» Your task: Please count how many lines below contain the word "cubic" and reply with only that number.

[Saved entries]
++++
{"compound": "I3O9Sm", "space_group": "P21/c, monoclinic", "system": "S on the O site, crystallographic site 4e, x/a = 0.36, y/b = 0.66, z/c = 0.05", "method": "DD-RSH-CAM", "remark": "4f levels left out", "transition level (3+/4+) above Ev [eV]": 1.74, "transition level (3+/4+) below Ec [eV]": 4.72, "triple donor level (2+/3+) above Ev [eV]": 2.40, "triple donor level (2+/3+) below Ec [eV]": 4.06, "double donor level (+/2+) above Ev [eV]": 2.57, "double donor level (+/2+) below Ec [eV]": 3.89}
{"compound": "ZnTa2O6", "space_group": "Pbcn", "system": "Ta vacancy, site 4c at 0 0.78 0.25", "method": "HSE06", "triple donor level (2+/3+) above Ev [eV]": 1.18, "triple donor level (2+/3+) below Ec [eV]": 3.47, "transition level (5−/0) above Ev [eV]": 1.72, "transition level (5−/0) below Ec [eV]": 2.93}
{"compound": "stannite Ag2CdGeSe4", "system": "Cd on the Ag site", "method": "HSE06", "remark": "further charges may be stable", "donor level (0/+) above Ev [eV]": 0.86, "donor level (0/+) below Ec [eV]": 0.01}
{"compound": "Sn(SeO3)2", "space_group": "P21/c", "system": "F on O's site, site 4e at 0.28 0.16 0.2", "method": "r2SCAN with HSE06 band edges", "donor level (0/+) above Ev [eV]": 2.46, "donor level (0/+) below Ec [eV]": 2.49, "acceptor level (−/0) above Ev [eV]": 3.67, "acceptor level (−/0) below Ec [eV]": 1.28}
{"compound": "antiperovskite IK3O", "system": "Cl on the O site", "method": "r2SCAN+rVV10 with HSE06 band edges", "donor level (0/+) above Ev [eV]": 2.30, "donor level (0/+) below Ec [eV]": 0.08}
{"compound": "Al2CS", "space_group": "I-42d, tetragonal", "system": "C-site vacancy", "method": "r2SCAN with HSE06 band edges", "remark": "further charges may be stable", "double donor level (+/2+) above Ev [eV]": 1.64, "double donor level (+/2+) below Ec [eV]": 0.89, "donor level (0/+) above Ev [eV]": 2.00, "donor level (0/+) below Ec [eV]": 0.52}
{"compound": "MgCdZn2Te4", "space_group": "I-42m", "system": "Mg vacancy", "method": "DD-RSH-CAM", "remark": "further charges may be stable", "triple donor level (2+/3+) above Ev [eV]": 0.17, "triple donor level (2+/3+) below Ec [eV]": 2.57, "transition level (0/2+) above Ev [eV]": 0.32, "transition level (0/2+) below Ec [eV]": 2.42, "acceptor level (−/0) above Ev [eV]": 0.86, "acceptor level (−/0) below Ec [eV]": 1.87}
{"compound": "CsAgO", "space_group": "I4/mmm", "system": "interstitial O", "method": "HSE06", "remark": "further charges may be stable", "acceptor level (−/0) above Ev [eV]": 1.42, "acceptor level (−/0) below Ec [eV]": 1.33, "double acceptor level (2−/−) above Ev [eV]": 2.65, "double acceptor level (2−/−) below Ec [eV]": 0.10}
{"compound": "α-GaN", "system": "Cd on the Ga site paired with C on the N site", "method": "r2SCAN", "transition level (−/2+) above Ev [eV]": 0.42, "double acceptor level (2−/−) above Ev [eV]": 1.79}
{"compound": "Ag2MgGeO4", "space_group": "I-4", "system": "Li on Mg's site", "method": "r2SCAN with HSE06 band edges", "remark": "further charges may be stable", "acceptor level (−/0) above Ev [eV]": 1.01, "acceptor level (−/0) below Ec [eV]": 0.97}
{"compound": "AgCuAl2Te4", "space_group": "I-42m", "system": "interstitial Te", "method": "HSE06", "donor level (0/+) above Ev [eV]": 0.39, "donor level (0/+) below Ec [eV]": 1.10}
{"compound": "Ag10Si3S11", "space_group": "P-1", "system": "Cr on Ag's site, site 2i at 0.01 0.27 0.31", "method": "r2SCAN with HSE06 band edges", "double donor level (+/2+) above Ev [eV]": 0.28, "double donor level (+/2+) below Ec [eV]": 1.73, "donor level (0/+) above Ev [eV]": 1.25, "donor level (0/+) below Ec [eV]": 0.76}
{"compound": "AgCd2GaSe4", "space_group": "I-42m, tetragonal", "system": "Si on the Ga site", "method": "r2SCAN+rVV10 with HSE06 band edges", "donor level (0/+) above Ev [eV]": 1.43, "donor level (0/+) below Ec [eV]": 0.01}
{"compound": "P3Sr", "space_group": "C2/m, monoclinic", "system": "P-site vacancy, 4i site at (0.33, 0, 0.34)", "method": "HSE06", "remark": "further charges may be stable", "donor level (0/+) above Ev [eV]": 0.94, "donor level (0/+) below Ec [eV]": 0.03}
{"compound": "BN", "space_group": "F-43m", "system": "N vacancy", "method": "DD-RSH-CAM", "remark": "further charges may be stable", "triple donor level (2+/3+) above Ev [eV]": 1.00, "triple donor level (2+/3+) below Ec [eV]": 5.56, "double donor level (+/2+) above Ev [eV]": 1.20, "double donor level (+/2+) below Ec [eV]": 5.36, "transition level (3−/+) above Ev [eV]": 5.06, "transition level (3−/+) below Ec [eV]": 1.50}
{"compound": "Ga2SeSi", "space_group": "I-42d, tetragonal", "system": "Si-site vacancy", "method": "HSE06", "remark": "further charges may be stable", "transition level (0/2+) above Ev [eV]": 0.53, "transition level (0/2+) below Ec [eV]": 1.22, "acceptor level (−/0) above Ev [eV]": 0.62, "acceptor level (−/0) below Ec [eV]": 1.14, "double acceptor level (2−/−) above Ev [eV]": 0.79, "double acceptor level (2−/−) below Ec [eV]": 0.96}
{"compound": "C", "space_group": "Fd-3m, cubic", "system": "C self-interstitial paired with a substitutional S dopant", "method": "r2SCAN", "remark": "the host may rearrange around S_C–C_i(0)", "donor level (0/+) above Ev [eV]": 0.43}
{"compound": "GeHg2O4", "space_group": "Fddd, orthorhombic", "system": "Cl on the O site", "method": "HSE06", "donor level (0/+) above Ev [eV]": 2.24, "donor level (0/+) below Ec [eV]": 0.04}
{"compound": "Th3P4-type N4Zr3", "system": "O on the N site", "method": "DD-RSH-CAM", "donor level (0/+) above Ev [eV]": 1.44, "donor level (0/+) below Ec [eV]": 0.00}
{"compound": "Zn2SeS", "space_group": "P-4m2", "system": "S vacancy", "method": "HSE06", "remark": "further charges may be stable", "transition level (0/2+) above Ev [eV]": 1.54, "transition level (0/2+) below Ec [eV]": 1.21, "transition level (2−/0) above Ev [eV]": 2.56, "transition level (2−/0) below Ec [eV]": 0.19}
{"compound": "TeZn", "space_group": "F-43m, cubic", "system": "Zn-site vacancy", "method": "HSE06", "double acceptor level (2−/−) above Ev [eV]": 0.59, "double acceptor level (2−/−) below Ec [eV]": 1.73}
{"compound": "Ruddlesden-Popper Ba2O4Sn", "system": "Sn self-interstitial", "method": "DD-RSH-CAM", "transition level (2+/4+) above Ev [eV]": 2.74, "transition level (2+/4+) below Ec [eV]": 2.99, "double acceptor level (2−/−) above Ev [eV]": 4.85, "double acceptor level (2−/−) below Ec [eV]": 0.88}
{"compound": "Al2Ge2O7", "space_group": "C2/c, monoclinic", "system": "Ge self-interstitial", "method": "HSE06", "remark": "further charges may be stable", "transition level (2+/4+) above Ev [eV]": 1.49, "transition level (2+/4+) below Ec [eV]": 4.13, "transition level (0/2+) above Ev [eV]": 3.66, "transition level (0/2+) below Ec [eV]": 1.96}
{"compound": "3C-SiC", "space_group": "F-43m", "system": "interstitial Zn", "method": "HSE06", "remark": "further charges may be stable", "double donor level (+/2+) above Ev [eV]": 2.06, "double donor level (+/2+) below Ec [eV]": 0.17, "donor level (0/+) below Ec [eV]": 0.04}
{"compound": "Tb3ONSe2", "space_group": "C2/m", "system": "Se on N's site", "method": "r2SCAN with HSE06 band edges", "remark": "4f levels left out", "donor level (0/+) above Ev [eV]": 2.88, "donor level (0/+) below Ec [eV]": 0.06}
{"compound": "Mg4TeSe3", "space_group": "R3m", "system": "interstitial H", "method": "HSE06", "transition level (−/+) above Ev [eV]": 0.98, "transition level (−/+) below Ec [eV]": 1.47}
{"compound": "AgLa3S7Si", "space_group": "P63, hexagonal", "system": "S-site vacancy, 6c lattice site at (0.12, 0.59, 0.77) in reduced coordinates", "method": "r2SCAN with HSE06 band edges", "remark": "further charges may be stable", "transition level (0/2+) above Ev [eV]": 1.57, "transition level (0/2+) below Ec [eV]": 1.23}
{"compound": "monoclinic Ga2O3", "system": "Ga self-interstitial paired with C on the O site", "method": "r2SCAN", "remark": "C_O–Ga_i(+7) may not be converged; C_O–Ga_i(+6) may not be converged", "transition level (6+/7+) above Ev [eV]": 0.58}
{"compound": "stannite Ag2CdS4Sn", "system": "In on the Cd site", "method": "r2SCAN+rVV10 with HSE06 band edges", "donor level (0/+) above Ev [eV]": 1.29, "donor level (0/+) below Ec [eV]": 0.02}
{"compound": "Ca2(Se2O5)(SeO3)", "space_group": "P-1", "system": "O vacancy, site 2i at 0.25 0.07 0.96", "method": "HSE06", "remark": "further charges may be stable", "double donor level (+/2+) above Ev [eV]": 1.33, "double donor level (+/2+) below Ec [eV]": 3.59, "donor level (0/+) above Ev [eV]": 2.09, "donor level (0/+) below Ec [eV]": 2.83}
{"compound": "CsCa(N3)3·H2O", "space_group": "P-1, triclinic", "system": "F on the O site", "method": "r2SCAN with HSE06 band edges", "transition level (−/+) above Ev [eV]": 2.33, "transition level (−/+) below Ec [eV]": 3.08}
{"compound": "Ca5S6Sr", "space_group": "C2/m, monoclinic", "system": "Ca on the Sr site", "method": "DD-RSH-CAM", "remark": "further charges may be stable", "transition level (0/2+) above Ev [eV]": 0.13, "transition level (0/2+) below Ec [eV]": 4.10}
++++
» Written response: 2